--- TASK BRIEF ---
Beneath this instruction is a block of data; output from it exactly the lines that run from the one containing "check | 0.4 |" through the one containing "check | 2.0 |", inclusive.

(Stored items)
| Crystal | Method | Remark | Electron barrier from the first layer into the second [eV] |
|---|---|---|---|
| strontium stannate/La₀.₅Bi₀.₅Al₀.₂₅Sc₀.₇₅O₃ heterostructure, strained to AgTaO₃ (001) | an ML model of a dielectric-dependent hybrid+SOC | this method failed a lab check | 0.7 |
| K₀.₅Ag₀.₅NbO₃/LaSc₀.₅In₀.₅O₃ heterostructure, strained to PrScO₃ (001) | an ML model of a dielectric-dependent hybrid+SOC | this method failed a lab check | 3.4 |
| SrZrO3/Ba0.5Sr0.5Sn0.75Ge0.25O3 on Ba0.5Pb0.5Hf0.75Sn0.25O3(001) | an ML model of a dielectric-dependent hybrid+SOC | this method failed a lab check | -3.0 |
| Ca₀.₅Pb₀.₅Zr₀.₇₅Sn₀.₂₅O₃/barium zirconate heterostructure, strained to PbSnO₃ (001) | an ML model of a dielectric-dependent hybrid+SOC | this method failed a lab check | -0.5 |
| potassium niobate/La₀.₅Y₀.₅ScO₃ heterostructure, strained to PrScO₃ (001) | an ML model of a dielectric-dependent hybrid+SOC | this method failed a lab check | 3.2 |
| Ba0.5Pb0.5Ti0.5Ge0.5O3/CaZrO3 on SrTiO3(001) | an ML model of a dielectric-dependent hybrid+SOC | this method failed a lab check | 1.5 |
| Sr₀.₅Pb₀.₅Zr₀.₇₅Ti₀.₂₅O₃/YLuO₃ heterostructure, strained to Ba₀.₅Pb₀.₅Hf₀.₇₅Sn₀.₂₅O₃ (001) | an ML model of a dielectric-dependent hybrid+SOC | this method failed a lab check | 2.4 |
| β-Al₀.₂₅In₀.₂₅Ga₁.₅O₃/β-In₀.₂₅Ga₁.₇₅O₃ heterostructure, strained to β-Al₀.₂₅Ga₁.₇₅O₃ (010) | an ML model of a dielectric-dependent hybrid+SOC | this method failed a lab check | -0.2 |
| β-Al₁.₂₅Ga₀.₇₅O₃/β-In₀.₂₅Ga₁.₇₅O₃ heterostructure, strained to β-Ga₂O₃ (001) | an ML model of a dielectric-dependent hybrid+SOC | this method failed a lab check | -1.3 |
| potassium niobate/K₀.₅Ag₀.₅Nb₀.₇₅Sb₀.₂₅O₃ heterostructure, strained to KTaO₃ (001) | an ML model of a dielectric-dependent hybrid+SOC | this method failed a lab check | 0.1 |
| lead hafnate/SrHf₀.₇₅Sn₀.₂₅O₃ heterostructure, strained to BaHf₀.₇₅Ti₀.₂₅O₃ (001) | an ML model of a dielectric-dependent hybrid+SOC | this method failed a lab check | 1.9 |
| PbHf₀.₇₅Ti₀.₂₅O₃/YLuO₃ heterostructure, strained to La₀.₅Bi₀.₅ScO₃ (001) | an ML model of a dielectric-dependent hybrid+SOC | this method failed a lab check | 2.9 |
| lead metastannate/KTa₀.₂₅Nb₀.₇₅O₃ heterostructure, strained to LaSc₀.₇₅In₀.₂₅O₃ (001) | an ML model of a dielectric-dependent hybrid+SOC | this method failed a lab check | -0.5 |
| β-Al₁.₅In₀.₅O₃/β-Al₁.₅Ga₀.₅O₃ heterostructure, strained to β-Al₀.₅Ga₁.₅O₃ (2̄01) | an ML model of a dielectric-dependent hybrid+SOC | this method failed a lab check | 0.3 |
| La0.5Y0.5Al0.5Ga0.5O3/CaSnO3 on BaZr0.25Ti0.75O3(001) | an ML model of a dielectric-dependent hybrid+SOC | this method failed a lab check | -2.4 |
| La₀.₅Y₀.₅InO₃/lanthanum scandate heterostructure, strained to LaInO₃ (001) | an ML model of a dielectric-dependent hybrid+SOC | this method failed a lab check | 1.3 |
| strontium hafnate/barium titanate heterostructure, strained to KTaO₃ (001) | an ML model of a dielectric-dependent hybrid+SOC | this method failed a lab check | -2.4 |
| β-Al0.5Ga1.5O3/β-Al0.75In0.5Ga0.75O3 on β-Al0.75In0.25GaO3(001) | an ML model of a dielectric-dependent hybrid+SOC | this method failed a lab check | -0.3 |
| potassium tantalate/Ba₀.₅Sr₀.₅Hf₀.₂₅Ti₀.₇₅O₃ heterostructure, strained to K₀.₅Na₀.₅TaO₃ (001) | an ML model of a dielectric-dependent hybrid+SOC | this method failed a lab check | 0.0 |
| PbTiO3/BaTiO3 on SrGeO3(001) | an ML model of a dielectric-dependent hybrid+SOC | this method failed a lab check | -0.1 |
| KTa₀.₂₅Nb₀.₇₅O₃/lanthanum aluminate heterostructure, strained to SrTiO₃ (001) | an ML model of a dielectric-dependent hybrid+SOC | this method failed a lab check | 2.4 |
| strontium hafnate/Ba₀.₅Sr₀.₅Hf₀.₂₅Ti₀.₇₅O₃ heterostructure, strained to YLuO₃ (001) | an ML model of a dielectric-dependent hybrid+SOC | this method failed a lab check | -2.3 |
| β-Al₁.₂₅Ga₀.₇₅O₃/β-In₀.₂₅Ga₁.₇₅O₃ heterostructure, strained to β-Al₁.₂₅Ga₀.₇₅O₃ (010) | an ML model of a dielectric-dependent hybrid+SOC | this method failed a lab check | -1.7 |
| β-In₀.₂₅Ga₁.₇₅O₃/β-Al₀.₂₅In₀.₂₅Ga₁.₅O₃ heterostructure, strained to β-AlGaO₃ (2̄01) | an ML model of a dielectric-dependent hybrid+SOC | this method failed a lab check | 0.2 |
| BiAl₀.₇₅Lu₀.₂₅O₃/SrZr₀.₇₅Ge₀.₂₅O₃ heterostructure, strained to PrScO₃ (001) | an ML model of a dielectric-dependent hybrid+SOC | this method failed a lab check | 2.1 |
| K₀.₅Ag₀.₅TaO₃/potassium niobate heterostructure, strained to BaHf₀.₇₅Ge₀.₂₅O₃ (001) | an ML model of a dielectric-dependent hybrid+SOC | this method failed a lab check | -0.7 |
| KNbO3/SrZr0.75Sn0.25O3 on SrZr0.5Hf0.5O3(001) | an ML model of a dielectric-dependent hybrid+SOC | this method failed a lab check | 2.8 |
| β-Al₀.₅In₀.₂₅Ga₁.₂₅O₃/β-Al₁.₂₅In₀.₅Ga₀.₂₅O₃ heterostructure, strained to β-Al₁.₂₅Ga₀.₇₅O₃ (001) | an ML model of a dielectric-dependent hybrid+SOC | this method failed a lab check | 0.2 |
| lanthanum indate/Ba₀.₅Pb₀.₅Zr₀.₅Sn₀.₅O₃ heterostructure, strained to KTaO₃ (001) | an ML model of a dielectric-dependent hybrid+SOC | this method failed a lab check | -0.6 |
| strontium hafnate/lanthanum scandate heterostructure, strained to SrTiO₃ (001) | an ML model of a dielectric-dependent hybrid+SOC | this method failed a lab check | 0.4 |
| KTaO3/CaZrO3 on LaScO3(001) | an ML model of a dielectric-dependent hybrid+SOC | this method failed a lab check | 2.0 |
| potassium niobate/PbZr₀.₂₅Ge₀.₇₅O₃ heterostructure, strained to LSAT (001) | an ML model of a dielectric-dependent hybrid+SOC | this method failed a lab check | 1.1 |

--- SOLVED PROBLEM ---
| strontium hafnate/lanthanum scandate heterostructure, strained to SrTiO₃ (001) | an ML model of a dielectric-dependent hybrid+SOC | this method failed a lab check | 0.4 |
| KTaO3/CaZrO3 on LaScO3(001) | an ML model of a dielectric-dependent hybrid+SOC | this method failed a lab check | 2.0 |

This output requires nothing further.